TRY IT → For this exercise, reproduce the entries below exactly, but only from the line containing "averaged from about" through the line containing "it relaxed to", both included.

TASK MATERIAL →

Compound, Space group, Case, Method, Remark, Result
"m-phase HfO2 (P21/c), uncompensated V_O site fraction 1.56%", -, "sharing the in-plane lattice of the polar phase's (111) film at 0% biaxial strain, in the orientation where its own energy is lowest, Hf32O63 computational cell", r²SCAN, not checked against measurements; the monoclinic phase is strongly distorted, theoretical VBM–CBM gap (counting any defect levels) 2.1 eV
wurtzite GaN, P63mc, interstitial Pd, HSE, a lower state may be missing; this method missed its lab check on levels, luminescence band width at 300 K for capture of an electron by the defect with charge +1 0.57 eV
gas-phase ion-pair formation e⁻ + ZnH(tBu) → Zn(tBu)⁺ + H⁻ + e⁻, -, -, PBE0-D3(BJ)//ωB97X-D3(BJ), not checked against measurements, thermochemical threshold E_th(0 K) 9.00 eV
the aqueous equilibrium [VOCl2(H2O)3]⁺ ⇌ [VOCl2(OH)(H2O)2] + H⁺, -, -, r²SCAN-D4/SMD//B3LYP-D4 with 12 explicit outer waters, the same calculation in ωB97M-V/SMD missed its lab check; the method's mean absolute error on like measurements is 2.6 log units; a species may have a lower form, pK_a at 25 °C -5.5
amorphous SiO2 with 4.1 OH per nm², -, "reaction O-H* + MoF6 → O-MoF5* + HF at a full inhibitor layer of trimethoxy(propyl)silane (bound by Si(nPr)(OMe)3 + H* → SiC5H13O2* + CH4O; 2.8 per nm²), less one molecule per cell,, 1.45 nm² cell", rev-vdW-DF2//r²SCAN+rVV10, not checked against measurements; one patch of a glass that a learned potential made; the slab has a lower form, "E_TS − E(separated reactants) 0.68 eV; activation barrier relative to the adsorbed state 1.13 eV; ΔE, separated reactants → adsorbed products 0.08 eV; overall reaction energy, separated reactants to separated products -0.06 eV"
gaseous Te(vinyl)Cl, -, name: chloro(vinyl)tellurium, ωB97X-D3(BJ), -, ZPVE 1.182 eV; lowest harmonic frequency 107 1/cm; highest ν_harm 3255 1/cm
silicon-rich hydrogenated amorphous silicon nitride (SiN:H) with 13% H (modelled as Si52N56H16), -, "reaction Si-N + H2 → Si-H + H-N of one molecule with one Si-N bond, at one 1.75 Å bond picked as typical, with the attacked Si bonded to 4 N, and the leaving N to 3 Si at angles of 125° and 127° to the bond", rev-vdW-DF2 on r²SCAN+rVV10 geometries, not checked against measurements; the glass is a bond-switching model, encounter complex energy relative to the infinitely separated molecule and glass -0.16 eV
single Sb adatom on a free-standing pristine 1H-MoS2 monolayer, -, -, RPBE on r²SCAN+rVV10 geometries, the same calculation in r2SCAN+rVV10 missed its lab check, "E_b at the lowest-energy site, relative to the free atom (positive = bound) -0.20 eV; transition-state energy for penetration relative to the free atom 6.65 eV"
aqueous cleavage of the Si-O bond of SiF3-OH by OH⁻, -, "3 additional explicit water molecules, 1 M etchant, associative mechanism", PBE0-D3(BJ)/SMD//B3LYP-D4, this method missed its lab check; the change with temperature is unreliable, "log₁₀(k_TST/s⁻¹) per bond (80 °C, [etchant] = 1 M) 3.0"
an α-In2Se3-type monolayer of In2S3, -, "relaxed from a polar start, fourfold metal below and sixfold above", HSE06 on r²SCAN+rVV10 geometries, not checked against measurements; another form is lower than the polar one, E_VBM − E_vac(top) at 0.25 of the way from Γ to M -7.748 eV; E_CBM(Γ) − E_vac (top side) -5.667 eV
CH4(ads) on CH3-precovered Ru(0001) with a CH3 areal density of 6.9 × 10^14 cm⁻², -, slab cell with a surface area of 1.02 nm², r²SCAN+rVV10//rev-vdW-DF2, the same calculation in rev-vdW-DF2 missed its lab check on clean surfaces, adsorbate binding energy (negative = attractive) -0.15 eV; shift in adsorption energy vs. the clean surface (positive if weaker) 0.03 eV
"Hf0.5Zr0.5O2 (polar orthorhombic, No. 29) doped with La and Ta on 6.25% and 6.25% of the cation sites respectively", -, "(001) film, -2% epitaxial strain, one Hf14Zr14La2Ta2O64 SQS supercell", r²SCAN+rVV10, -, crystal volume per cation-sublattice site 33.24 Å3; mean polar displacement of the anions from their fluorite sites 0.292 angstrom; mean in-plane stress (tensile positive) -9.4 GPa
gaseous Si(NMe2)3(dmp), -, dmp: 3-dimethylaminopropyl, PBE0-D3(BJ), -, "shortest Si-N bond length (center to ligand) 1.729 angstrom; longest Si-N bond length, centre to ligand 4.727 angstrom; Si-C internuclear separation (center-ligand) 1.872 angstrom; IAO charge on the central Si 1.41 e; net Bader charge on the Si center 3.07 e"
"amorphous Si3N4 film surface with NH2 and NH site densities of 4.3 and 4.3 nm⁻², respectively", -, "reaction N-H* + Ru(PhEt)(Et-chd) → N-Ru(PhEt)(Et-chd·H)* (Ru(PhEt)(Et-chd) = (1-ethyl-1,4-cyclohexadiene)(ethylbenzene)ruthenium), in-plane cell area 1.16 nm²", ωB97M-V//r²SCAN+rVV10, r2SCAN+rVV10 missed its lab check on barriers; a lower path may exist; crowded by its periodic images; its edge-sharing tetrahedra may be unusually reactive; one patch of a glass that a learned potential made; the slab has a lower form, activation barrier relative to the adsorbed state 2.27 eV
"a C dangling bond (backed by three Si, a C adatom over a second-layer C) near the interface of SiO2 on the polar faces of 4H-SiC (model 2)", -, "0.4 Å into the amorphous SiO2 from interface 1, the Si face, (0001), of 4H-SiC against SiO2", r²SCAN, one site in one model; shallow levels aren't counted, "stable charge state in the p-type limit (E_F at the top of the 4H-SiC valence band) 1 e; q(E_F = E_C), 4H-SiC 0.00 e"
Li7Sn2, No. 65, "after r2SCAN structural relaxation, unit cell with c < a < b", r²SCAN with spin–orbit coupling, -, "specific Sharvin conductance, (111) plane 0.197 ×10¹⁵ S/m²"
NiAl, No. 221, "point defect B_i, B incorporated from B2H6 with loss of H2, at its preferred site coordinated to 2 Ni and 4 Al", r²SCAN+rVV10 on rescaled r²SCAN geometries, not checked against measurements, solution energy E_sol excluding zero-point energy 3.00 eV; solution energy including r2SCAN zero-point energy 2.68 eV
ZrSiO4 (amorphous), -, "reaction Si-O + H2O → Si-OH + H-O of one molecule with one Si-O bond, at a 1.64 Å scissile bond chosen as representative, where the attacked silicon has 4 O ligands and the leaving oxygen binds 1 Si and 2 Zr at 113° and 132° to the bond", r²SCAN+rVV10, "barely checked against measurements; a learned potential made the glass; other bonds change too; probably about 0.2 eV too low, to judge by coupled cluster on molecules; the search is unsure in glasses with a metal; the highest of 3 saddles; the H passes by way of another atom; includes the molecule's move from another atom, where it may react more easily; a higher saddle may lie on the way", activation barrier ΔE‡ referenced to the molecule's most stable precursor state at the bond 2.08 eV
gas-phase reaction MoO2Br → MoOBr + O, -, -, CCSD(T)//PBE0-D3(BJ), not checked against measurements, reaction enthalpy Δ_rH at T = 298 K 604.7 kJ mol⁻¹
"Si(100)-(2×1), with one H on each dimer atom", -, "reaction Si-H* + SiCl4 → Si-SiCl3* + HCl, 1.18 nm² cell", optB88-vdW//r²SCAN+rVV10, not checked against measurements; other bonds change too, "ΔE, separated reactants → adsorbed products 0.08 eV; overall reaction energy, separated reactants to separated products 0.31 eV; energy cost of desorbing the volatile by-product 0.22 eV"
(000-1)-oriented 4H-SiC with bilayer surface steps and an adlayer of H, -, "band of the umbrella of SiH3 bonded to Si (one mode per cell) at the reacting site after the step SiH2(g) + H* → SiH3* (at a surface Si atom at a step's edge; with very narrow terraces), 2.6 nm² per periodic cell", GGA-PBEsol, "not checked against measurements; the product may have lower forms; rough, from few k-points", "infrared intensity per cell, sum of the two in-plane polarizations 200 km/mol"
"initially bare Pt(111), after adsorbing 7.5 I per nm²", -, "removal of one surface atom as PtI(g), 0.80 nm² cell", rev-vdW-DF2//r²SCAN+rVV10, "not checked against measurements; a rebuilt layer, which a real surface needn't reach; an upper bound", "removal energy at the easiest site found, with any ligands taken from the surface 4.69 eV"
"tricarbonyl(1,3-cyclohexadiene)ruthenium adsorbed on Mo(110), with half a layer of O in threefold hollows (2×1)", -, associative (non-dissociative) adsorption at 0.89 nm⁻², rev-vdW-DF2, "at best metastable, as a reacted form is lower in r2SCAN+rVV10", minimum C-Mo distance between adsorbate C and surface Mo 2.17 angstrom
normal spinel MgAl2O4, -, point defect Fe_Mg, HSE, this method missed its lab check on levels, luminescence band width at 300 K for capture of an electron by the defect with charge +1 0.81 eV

...

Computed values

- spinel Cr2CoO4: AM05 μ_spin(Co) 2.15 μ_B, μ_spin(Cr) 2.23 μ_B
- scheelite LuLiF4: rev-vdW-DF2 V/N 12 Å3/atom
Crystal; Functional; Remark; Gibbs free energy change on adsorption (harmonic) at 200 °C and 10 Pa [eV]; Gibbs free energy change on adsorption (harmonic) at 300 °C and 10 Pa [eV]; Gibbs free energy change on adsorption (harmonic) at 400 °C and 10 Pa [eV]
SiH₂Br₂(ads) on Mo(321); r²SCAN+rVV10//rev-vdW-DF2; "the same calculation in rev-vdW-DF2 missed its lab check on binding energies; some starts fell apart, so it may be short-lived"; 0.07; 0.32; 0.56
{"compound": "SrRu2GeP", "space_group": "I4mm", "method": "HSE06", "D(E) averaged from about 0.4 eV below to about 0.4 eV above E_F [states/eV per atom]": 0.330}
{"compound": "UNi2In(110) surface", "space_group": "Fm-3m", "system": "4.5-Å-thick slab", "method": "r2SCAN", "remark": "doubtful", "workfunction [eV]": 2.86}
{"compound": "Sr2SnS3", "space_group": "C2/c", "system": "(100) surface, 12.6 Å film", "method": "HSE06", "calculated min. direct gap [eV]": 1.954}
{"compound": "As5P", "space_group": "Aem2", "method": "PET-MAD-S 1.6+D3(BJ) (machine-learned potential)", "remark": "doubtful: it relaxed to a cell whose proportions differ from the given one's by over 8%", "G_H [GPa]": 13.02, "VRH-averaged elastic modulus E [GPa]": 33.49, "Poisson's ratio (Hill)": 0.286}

SOLUTION FOR THIS PROBLEM →
{"compound": "SrRu2GeP", "space_group": "I4mm", "method": "HSE06", "D(E) averaged from about 0.4 eV below to about 0.4 eV above E_F [states/eV per atom]": 0.330}
{"compound": "UNi2In(110) surface", "space_group": "Fm-3m", "system": "4.5-Å-thick slab", "method": "r2SCAN", "remark": "doubtful", "workfunction [eV]": 2.86}
{"compound": "Sr2SnS3", "space_group": "C2/c", "system": "(100) surface, 12.6 Å film", "method": "HSE06", "calculated min. direct gap [eV]": 1.954}
{"compound": "As5P", "space_group": "Aem2", "method": "PET-MAD-S 1.6+D3(BJ) (machine-learned potential)", "remark": "doubtful: it relaxed to a cell whose proportions differ from the given one's by over 8%", "G_H [GPa]": 13.02, "VRH-averaged elastic modulus E [GPa]": 33.49, "Poisson's ratio (Hill)": 0.286}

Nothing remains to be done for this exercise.